Each line below is to be set down again exactly.

» **Material provided**:
════════

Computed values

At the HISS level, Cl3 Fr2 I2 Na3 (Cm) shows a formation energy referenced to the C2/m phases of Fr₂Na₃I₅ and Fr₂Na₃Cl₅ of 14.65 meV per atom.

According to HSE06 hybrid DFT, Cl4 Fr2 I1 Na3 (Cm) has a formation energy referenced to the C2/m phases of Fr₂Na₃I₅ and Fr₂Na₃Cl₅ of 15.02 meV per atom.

════════

» **Reply to the task**:
Computed values

At the HISS level, Cl3 Fr2 I2 Na3 (Cm) shows a formation energy referenced to the C2/m phases of Fr₂Na₃I₅ and Fr₂Na₃Cl₅ of 14.65 meV per atom.

According to HSE06 hybrid DFT, Cl4 Fr2 I1 Na3 (Cm) has a formation energy referenced to the C2/m phases of Fr₂Na₃I₅ and Fr₂Na₃Cl₅ of 15.02 meV per atom.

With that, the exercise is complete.